__Task__. Take from the listing each line that has the string "interface".

__Data supplied__.
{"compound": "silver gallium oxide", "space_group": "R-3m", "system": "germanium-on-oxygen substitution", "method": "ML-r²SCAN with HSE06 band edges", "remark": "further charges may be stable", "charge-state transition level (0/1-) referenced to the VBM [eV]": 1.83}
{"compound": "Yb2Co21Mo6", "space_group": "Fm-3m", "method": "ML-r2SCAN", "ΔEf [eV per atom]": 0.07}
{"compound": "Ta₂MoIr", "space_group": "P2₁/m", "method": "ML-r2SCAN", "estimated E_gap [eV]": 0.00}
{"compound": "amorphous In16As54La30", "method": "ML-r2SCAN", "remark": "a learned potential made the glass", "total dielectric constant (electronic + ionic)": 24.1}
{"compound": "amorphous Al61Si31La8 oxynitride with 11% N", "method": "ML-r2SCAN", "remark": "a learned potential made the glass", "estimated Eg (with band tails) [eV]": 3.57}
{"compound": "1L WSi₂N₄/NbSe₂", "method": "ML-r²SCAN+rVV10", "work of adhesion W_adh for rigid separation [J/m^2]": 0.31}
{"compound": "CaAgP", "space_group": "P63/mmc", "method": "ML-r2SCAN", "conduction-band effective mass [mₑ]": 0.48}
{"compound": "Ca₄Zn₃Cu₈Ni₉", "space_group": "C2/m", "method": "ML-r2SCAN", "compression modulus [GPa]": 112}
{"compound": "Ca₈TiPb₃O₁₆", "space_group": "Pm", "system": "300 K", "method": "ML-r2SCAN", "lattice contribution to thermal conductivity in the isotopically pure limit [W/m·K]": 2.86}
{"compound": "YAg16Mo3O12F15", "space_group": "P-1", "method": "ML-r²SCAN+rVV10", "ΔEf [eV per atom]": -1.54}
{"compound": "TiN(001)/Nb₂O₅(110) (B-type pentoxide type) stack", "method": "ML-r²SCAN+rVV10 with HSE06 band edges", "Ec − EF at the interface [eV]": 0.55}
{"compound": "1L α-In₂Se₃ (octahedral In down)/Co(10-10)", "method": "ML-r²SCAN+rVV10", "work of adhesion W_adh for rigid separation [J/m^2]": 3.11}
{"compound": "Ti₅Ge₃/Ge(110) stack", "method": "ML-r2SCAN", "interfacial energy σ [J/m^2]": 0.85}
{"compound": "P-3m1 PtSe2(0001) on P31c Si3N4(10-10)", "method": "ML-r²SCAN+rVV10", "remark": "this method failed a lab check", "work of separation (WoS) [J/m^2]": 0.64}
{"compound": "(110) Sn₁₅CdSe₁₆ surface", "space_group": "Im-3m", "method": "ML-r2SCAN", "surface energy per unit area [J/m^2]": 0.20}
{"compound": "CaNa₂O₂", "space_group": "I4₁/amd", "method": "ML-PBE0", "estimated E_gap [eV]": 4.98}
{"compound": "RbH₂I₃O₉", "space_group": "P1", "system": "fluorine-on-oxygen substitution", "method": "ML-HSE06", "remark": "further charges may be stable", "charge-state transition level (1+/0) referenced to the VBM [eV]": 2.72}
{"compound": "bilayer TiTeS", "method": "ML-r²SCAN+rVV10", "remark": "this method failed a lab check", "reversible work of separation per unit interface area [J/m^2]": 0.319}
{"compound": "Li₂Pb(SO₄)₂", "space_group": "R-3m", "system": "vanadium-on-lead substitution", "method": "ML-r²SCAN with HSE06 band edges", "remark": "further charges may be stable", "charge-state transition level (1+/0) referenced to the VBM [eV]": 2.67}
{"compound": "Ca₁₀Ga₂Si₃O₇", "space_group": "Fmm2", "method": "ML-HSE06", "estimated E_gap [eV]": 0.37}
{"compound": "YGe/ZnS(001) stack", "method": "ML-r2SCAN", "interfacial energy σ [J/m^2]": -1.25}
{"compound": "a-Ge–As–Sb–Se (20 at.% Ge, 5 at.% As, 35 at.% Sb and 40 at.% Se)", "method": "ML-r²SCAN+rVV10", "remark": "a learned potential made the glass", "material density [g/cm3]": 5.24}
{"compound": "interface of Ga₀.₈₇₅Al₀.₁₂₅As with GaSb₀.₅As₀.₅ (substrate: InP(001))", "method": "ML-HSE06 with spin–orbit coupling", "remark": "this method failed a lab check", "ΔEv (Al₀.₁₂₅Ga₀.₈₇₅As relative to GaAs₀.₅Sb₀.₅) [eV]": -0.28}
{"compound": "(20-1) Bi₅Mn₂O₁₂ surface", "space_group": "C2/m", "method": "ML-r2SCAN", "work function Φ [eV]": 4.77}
--
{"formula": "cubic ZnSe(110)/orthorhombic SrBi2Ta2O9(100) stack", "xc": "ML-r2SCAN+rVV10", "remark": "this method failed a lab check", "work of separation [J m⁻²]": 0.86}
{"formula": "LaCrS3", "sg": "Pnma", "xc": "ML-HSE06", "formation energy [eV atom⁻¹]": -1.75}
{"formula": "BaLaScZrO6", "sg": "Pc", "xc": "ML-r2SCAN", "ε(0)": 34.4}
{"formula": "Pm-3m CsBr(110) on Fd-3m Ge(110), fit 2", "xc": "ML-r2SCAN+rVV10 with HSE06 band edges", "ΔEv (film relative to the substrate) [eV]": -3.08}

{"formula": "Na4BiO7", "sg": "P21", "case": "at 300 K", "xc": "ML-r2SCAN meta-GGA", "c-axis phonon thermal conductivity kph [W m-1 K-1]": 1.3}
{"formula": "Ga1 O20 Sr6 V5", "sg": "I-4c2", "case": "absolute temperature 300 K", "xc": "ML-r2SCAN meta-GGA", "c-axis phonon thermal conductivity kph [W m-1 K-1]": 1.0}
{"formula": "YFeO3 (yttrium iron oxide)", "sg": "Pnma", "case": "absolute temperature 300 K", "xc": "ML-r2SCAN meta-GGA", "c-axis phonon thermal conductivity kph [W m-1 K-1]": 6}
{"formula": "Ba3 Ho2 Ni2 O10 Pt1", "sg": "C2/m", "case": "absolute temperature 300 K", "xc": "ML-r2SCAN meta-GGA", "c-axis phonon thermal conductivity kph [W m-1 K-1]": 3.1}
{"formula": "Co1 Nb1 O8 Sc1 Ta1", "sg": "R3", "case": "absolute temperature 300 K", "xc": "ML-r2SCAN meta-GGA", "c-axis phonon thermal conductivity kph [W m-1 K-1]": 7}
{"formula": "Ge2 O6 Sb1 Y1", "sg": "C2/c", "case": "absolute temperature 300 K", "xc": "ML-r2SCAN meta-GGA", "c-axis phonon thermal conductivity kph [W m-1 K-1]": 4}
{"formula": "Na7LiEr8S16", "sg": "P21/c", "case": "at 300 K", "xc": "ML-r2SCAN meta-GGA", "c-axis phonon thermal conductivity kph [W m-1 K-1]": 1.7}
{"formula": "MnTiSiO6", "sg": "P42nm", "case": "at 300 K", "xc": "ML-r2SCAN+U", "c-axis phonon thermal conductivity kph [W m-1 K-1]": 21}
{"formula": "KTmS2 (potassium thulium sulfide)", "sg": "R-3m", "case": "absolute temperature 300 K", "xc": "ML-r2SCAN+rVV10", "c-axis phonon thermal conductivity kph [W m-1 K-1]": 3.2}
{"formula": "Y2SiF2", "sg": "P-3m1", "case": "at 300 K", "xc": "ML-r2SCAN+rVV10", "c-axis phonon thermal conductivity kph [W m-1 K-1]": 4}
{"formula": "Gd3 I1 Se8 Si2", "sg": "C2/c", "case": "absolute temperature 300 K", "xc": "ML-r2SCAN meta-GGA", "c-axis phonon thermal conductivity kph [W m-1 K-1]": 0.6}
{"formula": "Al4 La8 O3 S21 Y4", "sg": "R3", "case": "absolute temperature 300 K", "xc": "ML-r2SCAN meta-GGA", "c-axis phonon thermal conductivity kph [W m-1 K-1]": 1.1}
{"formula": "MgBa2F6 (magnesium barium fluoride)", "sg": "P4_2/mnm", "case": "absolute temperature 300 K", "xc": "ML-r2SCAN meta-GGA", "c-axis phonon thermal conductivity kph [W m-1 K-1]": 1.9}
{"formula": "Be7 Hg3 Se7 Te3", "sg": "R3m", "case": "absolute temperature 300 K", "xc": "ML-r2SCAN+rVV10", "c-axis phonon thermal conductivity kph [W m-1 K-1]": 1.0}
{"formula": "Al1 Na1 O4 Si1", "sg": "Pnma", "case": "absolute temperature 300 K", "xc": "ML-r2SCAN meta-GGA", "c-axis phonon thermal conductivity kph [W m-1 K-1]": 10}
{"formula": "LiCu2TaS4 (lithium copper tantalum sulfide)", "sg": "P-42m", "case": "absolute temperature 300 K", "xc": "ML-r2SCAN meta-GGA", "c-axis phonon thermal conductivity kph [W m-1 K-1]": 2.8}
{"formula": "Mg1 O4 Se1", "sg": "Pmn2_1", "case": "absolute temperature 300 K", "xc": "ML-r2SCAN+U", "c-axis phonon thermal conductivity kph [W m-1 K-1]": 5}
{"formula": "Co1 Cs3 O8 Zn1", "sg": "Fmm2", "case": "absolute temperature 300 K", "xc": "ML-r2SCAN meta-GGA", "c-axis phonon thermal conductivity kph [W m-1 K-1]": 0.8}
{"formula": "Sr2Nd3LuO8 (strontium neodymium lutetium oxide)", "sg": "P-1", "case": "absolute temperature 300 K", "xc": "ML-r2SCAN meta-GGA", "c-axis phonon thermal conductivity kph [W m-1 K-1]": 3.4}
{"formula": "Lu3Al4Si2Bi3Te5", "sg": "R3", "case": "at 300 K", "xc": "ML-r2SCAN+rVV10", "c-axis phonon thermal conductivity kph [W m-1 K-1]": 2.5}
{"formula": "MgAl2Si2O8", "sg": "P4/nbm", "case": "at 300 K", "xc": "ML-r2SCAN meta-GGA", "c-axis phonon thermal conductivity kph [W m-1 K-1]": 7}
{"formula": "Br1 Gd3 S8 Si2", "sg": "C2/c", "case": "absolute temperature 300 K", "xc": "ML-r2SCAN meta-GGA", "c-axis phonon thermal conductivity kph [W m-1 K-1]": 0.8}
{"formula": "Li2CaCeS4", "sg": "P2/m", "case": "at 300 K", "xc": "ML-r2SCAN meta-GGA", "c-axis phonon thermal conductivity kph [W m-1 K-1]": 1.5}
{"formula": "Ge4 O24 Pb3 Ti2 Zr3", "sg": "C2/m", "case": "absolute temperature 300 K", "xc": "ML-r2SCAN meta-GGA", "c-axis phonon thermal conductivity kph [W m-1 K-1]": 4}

__Solution to the problem__.
{"compound": "TiN(001)/Nb₂O₅(110) (B-type pentoxide type) stack", "method": "ML-r²SCAN+rVV10 with HSE06 band edges", "Ec − EF at the interface [eV]": 0.55}
{"compound": "bilayer TiTeS", "method": "ML-r²SCAN+rVV10", "remark": "this method failed a lab check", "reversible work of separation per unit interface area [J/m^2]": 0.319}
{"compound": "interface of Ga₀.₈₇₅Al₀.₁₂₅As with GaSb₀.₅As₀.₅ (substrate: InP(001))", "method": "ML-HSE06 with spin–orbit coupling", "remark": "this method failed a lab check", "ΔEv (Al₀.₁₂₅Ga₀.₈₇₅As relative to GaAs₀.₅Sb₀.₅) [eV]": -0.28}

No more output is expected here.